— What you should do —
Your answer must be an exact copy of the lines from the one holding "Hf2SeS3 (P-3m1) by" through the last line of the entries below, with nothing added.

— Saved data entries —
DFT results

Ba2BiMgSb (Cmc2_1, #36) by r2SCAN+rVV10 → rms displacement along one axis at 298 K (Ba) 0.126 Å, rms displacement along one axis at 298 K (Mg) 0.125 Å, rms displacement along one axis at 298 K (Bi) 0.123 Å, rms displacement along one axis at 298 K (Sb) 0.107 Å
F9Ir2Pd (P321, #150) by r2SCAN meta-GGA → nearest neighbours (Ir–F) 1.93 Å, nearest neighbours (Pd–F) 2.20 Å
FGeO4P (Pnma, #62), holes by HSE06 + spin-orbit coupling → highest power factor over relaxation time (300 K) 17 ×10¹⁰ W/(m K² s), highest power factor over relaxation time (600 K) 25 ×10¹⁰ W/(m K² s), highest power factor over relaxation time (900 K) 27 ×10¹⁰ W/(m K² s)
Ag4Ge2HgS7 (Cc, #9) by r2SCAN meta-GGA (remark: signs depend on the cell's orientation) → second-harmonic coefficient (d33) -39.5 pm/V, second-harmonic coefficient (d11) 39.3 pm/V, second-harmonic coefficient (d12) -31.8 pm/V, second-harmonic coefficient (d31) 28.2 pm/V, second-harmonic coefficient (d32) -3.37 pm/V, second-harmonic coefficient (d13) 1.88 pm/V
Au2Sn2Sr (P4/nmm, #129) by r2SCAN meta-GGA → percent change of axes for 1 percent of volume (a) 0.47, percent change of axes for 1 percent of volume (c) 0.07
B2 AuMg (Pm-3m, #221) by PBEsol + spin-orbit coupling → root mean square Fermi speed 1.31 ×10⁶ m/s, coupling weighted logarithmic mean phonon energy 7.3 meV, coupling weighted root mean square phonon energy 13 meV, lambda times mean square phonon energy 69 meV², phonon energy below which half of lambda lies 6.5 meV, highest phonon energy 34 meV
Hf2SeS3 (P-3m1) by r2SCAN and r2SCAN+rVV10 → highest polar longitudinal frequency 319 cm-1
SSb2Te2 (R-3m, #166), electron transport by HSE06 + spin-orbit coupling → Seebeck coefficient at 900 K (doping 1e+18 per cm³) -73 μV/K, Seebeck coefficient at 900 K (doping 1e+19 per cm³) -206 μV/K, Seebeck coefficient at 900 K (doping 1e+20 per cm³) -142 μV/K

— Answer for this exercise —
Hf2SeS3 (P-3m1) by r2SCAN and r2SCAN+rVV10 → highest polar longitudinal frequency 319 cm-1
SSb2Te2 (R-3m, #166), electron transport by HSE06 + spin-orbit coupling → Seebeck coefficient at 900 K (doping 1e+18 per cm³) -73 μV/K, Seebeck coefficient at 900 K (doping 1e+19 per cm³) -206 μV/K, Seebeck coefficient at 900 K (doping 1e+20 per cm³) -142 μV/K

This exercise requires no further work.